TASK REQUIREMENTS >>
Look through the lines below, find those with the word "work", and copy them.

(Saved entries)

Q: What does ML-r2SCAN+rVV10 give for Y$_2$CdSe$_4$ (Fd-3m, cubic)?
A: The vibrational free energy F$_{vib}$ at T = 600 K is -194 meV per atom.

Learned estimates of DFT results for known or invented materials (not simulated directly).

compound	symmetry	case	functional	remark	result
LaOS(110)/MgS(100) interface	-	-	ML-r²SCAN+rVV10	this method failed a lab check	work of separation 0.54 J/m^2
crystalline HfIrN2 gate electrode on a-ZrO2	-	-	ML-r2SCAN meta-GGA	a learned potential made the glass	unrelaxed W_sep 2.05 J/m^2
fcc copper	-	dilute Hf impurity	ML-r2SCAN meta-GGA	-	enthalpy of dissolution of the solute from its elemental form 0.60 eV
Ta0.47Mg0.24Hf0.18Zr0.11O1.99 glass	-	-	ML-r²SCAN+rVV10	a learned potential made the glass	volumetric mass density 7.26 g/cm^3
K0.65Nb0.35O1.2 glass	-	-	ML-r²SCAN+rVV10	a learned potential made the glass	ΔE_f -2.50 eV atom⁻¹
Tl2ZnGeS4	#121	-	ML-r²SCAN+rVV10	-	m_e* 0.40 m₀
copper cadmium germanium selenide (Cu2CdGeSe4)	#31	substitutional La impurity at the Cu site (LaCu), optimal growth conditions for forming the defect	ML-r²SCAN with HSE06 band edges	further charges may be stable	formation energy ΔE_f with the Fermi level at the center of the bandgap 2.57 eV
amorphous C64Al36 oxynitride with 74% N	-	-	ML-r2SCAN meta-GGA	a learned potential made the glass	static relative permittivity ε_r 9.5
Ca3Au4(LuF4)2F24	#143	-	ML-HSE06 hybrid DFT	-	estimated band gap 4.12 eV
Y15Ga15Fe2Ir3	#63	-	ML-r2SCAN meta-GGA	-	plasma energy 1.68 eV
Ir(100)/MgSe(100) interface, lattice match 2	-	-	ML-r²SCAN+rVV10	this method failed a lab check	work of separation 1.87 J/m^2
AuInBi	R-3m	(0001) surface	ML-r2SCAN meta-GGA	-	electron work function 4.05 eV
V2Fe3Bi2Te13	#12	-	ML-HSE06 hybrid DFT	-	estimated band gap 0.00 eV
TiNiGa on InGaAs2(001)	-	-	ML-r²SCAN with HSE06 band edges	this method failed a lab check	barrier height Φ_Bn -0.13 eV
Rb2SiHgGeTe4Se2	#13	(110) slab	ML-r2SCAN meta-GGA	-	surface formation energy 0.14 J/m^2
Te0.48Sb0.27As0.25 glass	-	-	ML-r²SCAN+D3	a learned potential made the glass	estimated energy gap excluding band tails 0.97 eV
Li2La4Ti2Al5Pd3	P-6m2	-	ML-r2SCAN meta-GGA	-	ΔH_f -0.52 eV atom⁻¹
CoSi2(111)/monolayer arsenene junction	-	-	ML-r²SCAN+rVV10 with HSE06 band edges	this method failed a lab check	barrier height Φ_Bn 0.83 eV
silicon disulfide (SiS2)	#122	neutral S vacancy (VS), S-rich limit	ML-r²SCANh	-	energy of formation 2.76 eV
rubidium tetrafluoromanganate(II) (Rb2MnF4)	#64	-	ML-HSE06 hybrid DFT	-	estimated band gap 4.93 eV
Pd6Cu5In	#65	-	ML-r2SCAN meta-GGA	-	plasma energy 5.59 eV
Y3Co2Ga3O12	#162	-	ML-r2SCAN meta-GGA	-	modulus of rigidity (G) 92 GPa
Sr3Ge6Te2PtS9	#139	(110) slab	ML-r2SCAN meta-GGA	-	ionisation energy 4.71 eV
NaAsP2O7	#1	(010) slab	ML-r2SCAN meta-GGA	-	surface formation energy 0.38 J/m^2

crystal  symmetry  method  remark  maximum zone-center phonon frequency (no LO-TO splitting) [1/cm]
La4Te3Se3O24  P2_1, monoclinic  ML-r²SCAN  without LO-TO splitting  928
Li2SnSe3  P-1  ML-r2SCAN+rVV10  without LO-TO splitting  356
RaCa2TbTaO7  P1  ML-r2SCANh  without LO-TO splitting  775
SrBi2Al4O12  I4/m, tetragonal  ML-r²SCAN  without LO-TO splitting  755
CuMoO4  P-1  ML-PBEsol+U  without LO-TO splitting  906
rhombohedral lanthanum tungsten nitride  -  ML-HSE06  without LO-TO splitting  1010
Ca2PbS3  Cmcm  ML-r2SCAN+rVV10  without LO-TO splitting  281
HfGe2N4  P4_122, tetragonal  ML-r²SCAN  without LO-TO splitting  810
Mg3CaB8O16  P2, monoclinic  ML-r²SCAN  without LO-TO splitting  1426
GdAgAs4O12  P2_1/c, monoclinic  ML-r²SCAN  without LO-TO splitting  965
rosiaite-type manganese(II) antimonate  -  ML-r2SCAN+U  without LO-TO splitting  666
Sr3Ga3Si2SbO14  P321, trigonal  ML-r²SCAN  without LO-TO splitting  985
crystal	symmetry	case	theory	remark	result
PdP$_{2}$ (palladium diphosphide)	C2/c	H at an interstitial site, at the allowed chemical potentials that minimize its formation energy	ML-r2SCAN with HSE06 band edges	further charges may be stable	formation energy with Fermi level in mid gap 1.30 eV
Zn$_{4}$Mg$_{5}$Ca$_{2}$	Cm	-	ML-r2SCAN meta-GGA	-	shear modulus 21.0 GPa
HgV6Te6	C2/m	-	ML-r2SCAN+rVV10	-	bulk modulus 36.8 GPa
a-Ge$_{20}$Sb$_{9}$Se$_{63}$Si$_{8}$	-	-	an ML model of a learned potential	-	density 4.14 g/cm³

RESPONSE AREA >>
LaOS(110)/MgS(100) interface	-	-	ML-r²SCAN+rVV10	this method failed a lab check	work of separation 0.54 J/m^2
Ir(100)/MgSe(100) interface, lattice match 2	-	-	ML-r²SCAN+rVV10	this method failed a lab check	work of separation 1.87 J/m^2
AuInBi	R-3m	(0001) surface	ML-r2SCAN meta-GGA	-	electron work function 4.05 eV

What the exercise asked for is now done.